→ **WORK INSTRUCTION**: Only the lines running from the line with "At the PBE0-D3(BJ) level, the gas-phase reaction AlH2(NiPr2)" to the end of the records below belong in the answer, each copied exactly.

Records from a collection
▶

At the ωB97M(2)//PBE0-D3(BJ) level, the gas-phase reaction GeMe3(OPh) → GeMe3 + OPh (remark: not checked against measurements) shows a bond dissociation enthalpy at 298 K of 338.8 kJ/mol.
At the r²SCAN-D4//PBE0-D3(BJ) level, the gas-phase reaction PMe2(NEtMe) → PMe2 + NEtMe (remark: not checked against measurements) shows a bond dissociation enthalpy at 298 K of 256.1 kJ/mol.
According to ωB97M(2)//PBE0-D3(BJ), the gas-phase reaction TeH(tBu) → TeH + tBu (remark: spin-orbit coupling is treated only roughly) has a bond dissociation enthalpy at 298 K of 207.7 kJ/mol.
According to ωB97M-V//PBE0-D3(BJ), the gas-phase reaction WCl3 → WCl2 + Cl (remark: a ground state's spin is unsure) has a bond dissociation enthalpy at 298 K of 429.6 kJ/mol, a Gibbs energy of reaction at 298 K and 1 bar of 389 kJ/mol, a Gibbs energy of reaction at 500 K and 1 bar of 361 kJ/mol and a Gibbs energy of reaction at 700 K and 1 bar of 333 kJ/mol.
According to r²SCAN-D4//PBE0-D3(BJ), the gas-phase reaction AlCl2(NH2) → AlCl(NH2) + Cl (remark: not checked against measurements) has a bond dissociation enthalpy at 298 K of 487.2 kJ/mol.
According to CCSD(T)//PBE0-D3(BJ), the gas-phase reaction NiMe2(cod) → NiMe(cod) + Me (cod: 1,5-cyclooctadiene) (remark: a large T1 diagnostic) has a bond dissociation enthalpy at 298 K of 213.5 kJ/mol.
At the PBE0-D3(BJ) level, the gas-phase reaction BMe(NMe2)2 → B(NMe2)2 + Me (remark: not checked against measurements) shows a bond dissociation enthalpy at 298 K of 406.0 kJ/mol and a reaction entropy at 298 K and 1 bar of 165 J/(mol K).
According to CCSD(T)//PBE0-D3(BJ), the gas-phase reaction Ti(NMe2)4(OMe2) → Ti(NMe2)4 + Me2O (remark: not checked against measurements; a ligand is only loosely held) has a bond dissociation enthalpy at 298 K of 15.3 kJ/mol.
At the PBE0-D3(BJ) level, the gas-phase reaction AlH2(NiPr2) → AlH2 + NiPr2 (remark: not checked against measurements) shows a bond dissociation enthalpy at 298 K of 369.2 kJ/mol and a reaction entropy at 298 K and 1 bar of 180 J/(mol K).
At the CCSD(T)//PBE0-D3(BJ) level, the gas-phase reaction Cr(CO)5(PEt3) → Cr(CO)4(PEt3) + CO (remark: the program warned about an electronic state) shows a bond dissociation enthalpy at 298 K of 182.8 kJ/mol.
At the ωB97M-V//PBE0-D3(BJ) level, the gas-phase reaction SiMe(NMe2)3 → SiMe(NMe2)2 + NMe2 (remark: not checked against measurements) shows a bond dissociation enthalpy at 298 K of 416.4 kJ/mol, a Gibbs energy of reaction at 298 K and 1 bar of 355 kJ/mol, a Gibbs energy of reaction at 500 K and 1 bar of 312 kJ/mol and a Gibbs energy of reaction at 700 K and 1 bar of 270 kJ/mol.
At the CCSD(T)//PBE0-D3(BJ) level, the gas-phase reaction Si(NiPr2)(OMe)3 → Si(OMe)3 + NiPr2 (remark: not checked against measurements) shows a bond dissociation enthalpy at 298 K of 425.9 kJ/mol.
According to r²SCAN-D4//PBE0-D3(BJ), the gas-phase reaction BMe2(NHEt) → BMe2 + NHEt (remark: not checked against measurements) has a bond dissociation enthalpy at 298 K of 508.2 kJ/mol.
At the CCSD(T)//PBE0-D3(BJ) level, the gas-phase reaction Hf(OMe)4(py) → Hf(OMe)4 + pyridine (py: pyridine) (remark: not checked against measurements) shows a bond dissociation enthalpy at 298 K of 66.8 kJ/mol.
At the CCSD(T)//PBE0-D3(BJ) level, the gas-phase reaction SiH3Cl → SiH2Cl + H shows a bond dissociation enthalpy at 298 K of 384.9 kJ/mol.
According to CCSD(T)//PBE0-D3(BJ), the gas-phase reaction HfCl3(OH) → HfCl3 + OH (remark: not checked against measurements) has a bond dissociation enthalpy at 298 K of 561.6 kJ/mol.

◀

→ **OUTPUT BELOW**:
At the PBE0-D3(BJ) level, the gas-phase reaction AlH2(NiPr2) → AlH2 + NiPr2 (remark: not checked against measurements) shows a bond dissociation enthalpy at 298 K of 369.2 kJ/mol and a reaction entropy at 298 K and 1 bar of 180 J/(mol K).
At the CCSD(T)//PBE0-D3(BJ) level, the gas-phase reaction Cr(CO)5(PEt3) → Cr(CO)4(PEt3) + CO (remark: the program warned about an electronic state) shows a bond dissociation enthalpy at 298 K of 182.8 kJ/mol.
At the ωB97M-V//PBE0-D3(BJ) level, the gas-phase reaction SiMe(NMe2)3 → SiMe(NMe2)2 + NMe2 (remark: not checked against measurements) shows a bond dissociation enthalpy at 298 K of 416.4 kJ/mol, a Gibbs energy of reaction at 298 K and 1 bar of 355 kJ/mol, a Gibbs energy of reaction at 500 K and 1 bar of 312 kJ/mol and a Gibbs energy of reaction at 700 K and 1 bar of 270 kJ/mol.
At the CCSD(T)//PBE0-D3(BJ) level, the gas-phase reaction Si(NiPr2)(OMe)3 → Si(OMe)3 + NiPr2 (remark: not checked against measurements) shows a bond dissociation enthalpy at 298 K of 425.9 kJ/mol.
According to r²SCAN-D4//PBE0-D3(BJ), the gas-phase reaction BMe2(NHEt) → BMe2 + NHEt (remark: not checked against measurements) has a bond dissociation enthalpy at 298 K of 508.2 kJ/mol.
At the CCSD(T)//PBE0-D3(BJ) level, the gas-phase reaction Hf(OMe)4(py) → Hf(OMe)4 + pyridine (py: pyridine) (remark: not checked against measurements) shows a bond dissociation enthalpy at 298 K of 66.8 kJ/mol.
At the CCSD(T)//PBE0-D3(BJ) level, the gas-phase reaction SiH3Cl → SiH2Cl + H shows a bond dissociation enthalpy at 298 K of 384.9 kJ/mol.
According to CCSD(T)//PBE0-D3(BJ), the gas-phase reaction HfCl3(OH) → HfCl3 + OH (remark: not checked against measurements) has a bond dissociation enthalpy at 298 K of 561.6 kJ/mol.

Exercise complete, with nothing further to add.